ASSIGNED TASK: Pick out the lines below that contain the string "other" and copy them all.
+--
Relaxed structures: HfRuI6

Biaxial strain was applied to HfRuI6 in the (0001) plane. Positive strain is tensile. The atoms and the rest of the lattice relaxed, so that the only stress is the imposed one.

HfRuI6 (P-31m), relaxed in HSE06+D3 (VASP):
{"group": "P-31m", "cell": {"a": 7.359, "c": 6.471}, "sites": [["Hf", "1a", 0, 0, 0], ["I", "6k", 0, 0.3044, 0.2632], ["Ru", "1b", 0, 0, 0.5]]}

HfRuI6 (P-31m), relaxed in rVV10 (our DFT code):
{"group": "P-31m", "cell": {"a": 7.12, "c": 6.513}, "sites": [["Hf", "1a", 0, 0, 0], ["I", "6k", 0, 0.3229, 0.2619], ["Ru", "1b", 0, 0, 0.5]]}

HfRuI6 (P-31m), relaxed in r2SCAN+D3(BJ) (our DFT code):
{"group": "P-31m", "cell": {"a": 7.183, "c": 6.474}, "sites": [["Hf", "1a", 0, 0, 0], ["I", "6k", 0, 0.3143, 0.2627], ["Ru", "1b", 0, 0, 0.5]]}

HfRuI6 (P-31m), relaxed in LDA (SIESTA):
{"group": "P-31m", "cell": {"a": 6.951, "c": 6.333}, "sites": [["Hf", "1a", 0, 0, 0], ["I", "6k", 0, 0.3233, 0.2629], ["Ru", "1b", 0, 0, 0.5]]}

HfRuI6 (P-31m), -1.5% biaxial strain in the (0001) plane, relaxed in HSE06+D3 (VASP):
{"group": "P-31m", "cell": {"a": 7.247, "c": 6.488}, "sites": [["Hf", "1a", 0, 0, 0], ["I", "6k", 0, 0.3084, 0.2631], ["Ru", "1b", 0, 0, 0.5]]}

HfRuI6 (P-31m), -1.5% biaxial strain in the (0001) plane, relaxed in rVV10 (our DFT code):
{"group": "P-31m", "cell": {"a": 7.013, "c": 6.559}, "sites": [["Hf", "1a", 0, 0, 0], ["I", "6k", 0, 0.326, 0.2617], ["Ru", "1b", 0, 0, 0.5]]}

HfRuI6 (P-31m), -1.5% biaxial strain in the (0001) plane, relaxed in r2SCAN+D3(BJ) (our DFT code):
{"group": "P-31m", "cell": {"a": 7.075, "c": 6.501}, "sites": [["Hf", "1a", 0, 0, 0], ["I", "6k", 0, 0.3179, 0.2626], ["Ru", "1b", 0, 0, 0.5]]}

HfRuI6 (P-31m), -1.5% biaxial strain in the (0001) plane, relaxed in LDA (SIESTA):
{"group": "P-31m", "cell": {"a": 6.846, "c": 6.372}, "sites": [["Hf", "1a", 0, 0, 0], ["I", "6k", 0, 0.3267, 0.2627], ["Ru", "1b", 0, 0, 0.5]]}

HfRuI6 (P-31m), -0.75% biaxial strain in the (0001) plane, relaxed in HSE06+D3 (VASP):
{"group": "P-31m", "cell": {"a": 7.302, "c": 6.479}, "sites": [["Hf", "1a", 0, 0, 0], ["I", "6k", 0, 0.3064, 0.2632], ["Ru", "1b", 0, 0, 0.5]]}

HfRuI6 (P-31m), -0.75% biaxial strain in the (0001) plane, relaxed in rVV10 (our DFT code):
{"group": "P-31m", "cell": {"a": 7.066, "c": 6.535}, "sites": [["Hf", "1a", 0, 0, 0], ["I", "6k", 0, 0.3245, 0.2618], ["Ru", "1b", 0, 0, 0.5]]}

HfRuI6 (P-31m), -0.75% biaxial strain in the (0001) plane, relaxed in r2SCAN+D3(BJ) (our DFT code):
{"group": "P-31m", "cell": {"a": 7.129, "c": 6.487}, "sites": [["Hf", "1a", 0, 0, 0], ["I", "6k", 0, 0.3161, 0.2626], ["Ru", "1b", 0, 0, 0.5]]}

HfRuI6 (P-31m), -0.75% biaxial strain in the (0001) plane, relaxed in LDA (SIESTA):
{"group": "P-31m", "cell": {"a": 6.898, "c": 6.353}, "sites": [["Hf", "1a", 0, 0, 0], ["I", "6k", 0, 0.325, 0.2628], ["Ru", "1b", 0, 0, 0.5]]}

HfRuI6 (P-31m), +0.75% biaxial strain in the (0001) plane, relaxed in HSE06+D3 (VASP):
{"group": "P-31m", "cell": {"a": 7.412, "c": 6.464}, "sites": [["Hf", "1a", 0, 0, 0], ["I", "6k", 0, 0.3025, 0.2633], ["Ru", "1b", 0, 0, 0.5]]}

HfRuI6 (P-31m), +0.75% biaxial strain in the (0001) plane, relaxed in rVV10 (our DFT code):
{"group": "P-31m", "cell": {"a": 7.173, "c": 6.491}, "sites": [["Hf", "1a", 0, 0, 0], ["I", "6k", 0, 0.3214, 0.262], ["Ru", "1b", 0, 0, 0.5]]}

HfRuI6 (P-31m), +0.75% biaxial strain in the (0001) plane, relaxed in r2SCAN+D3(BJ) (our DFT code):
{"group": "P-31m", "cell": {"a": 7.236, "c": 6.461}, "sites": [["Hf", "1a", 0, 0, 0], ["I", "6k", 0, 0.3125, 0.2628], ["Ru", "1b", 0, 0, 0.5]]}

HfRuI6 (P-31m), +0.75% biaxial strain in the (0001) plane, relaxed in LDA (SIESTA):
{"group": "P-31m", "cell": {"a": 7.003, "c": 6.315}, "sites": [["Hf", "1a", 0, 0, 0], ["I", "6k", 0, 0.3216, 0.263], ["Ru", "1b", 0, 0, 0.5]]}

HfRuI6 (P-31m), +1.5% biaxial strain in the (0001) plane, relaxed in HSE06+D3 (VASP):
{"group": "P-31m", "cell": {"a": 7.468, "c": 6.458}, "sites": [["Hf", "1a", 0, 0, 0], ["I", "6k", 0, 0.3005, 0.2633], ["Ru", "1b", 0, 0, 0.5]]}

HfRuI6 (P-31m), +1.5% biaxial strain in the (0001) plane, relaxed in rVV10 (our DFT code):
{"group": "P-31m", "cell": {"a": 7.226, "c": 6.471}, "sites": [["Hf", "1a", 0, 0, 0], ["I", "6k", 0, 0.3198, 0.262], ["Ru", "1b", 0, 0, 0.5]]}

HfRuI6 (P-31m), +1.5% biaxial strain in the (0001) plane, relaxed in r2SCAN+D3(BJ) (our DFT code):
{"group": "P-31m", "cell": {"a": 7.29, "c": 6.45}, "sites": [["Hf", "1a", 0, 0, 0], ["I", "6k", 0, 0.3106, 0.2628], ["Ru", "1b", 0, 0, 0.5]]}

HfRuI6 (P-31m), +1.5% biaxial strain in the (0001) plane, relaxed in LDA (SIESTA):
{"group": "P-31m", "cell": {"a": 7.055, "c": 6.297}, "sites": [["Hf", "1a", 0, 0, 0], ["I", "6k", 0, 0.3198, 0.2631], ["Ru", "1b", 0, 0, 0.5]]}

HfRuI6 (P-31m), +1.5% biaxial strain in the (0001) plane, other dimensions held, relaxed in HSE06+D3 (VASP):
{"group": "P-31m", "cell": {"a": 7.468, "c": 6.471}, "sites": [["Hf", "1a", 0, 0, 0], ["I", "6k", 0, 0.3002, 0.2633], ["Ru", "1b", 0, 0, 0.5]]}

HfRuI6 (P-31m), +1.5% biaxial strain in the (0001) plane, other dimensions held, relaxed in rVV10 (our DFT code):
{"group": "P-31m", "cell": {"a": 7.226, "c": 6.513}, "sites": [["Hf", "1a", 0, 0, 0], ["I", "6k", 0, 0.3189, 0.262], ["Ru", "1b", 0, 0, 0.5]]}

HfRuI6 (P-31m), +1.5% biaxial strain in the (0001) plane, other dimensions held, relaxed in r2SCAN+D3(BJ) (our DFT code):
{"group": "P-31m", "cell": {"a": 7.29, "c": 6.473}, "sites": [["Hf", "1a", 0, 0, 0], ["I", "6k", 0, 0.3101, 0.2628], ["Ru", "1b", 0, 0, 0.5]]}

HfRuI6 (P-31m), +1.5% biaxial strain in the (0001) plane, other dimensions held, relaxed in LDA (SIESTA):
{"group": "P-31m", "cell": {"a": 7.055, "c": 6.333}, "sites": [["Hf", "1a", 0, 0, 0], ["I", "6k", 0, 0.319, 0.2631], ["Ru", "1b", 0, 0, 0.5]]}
+--
ANSWER TO THIS EXERCISE:
HfRuI6 (P-31m), +1.5% biaxial strain in the (0001) plane, other dimensions held, relaxed in HSE06+D3 (VASP):
HfRuI6 (P-31m), +1.5% biaxial strain in the (0001) plane, other dimensions held, relaxed in rVV10 (our DFT code):
HfRuI6 (P-31m), +1.5% biaxial strain in the (0001) plane, other dimensions held, relaxed in r2SCAN+D3(BJ) (our DFT code):
HfRuI6 (P-31m), +1.5% biaxial strain in the (0001) plane, other dimensions held, relaxed in LDA (SIESTA):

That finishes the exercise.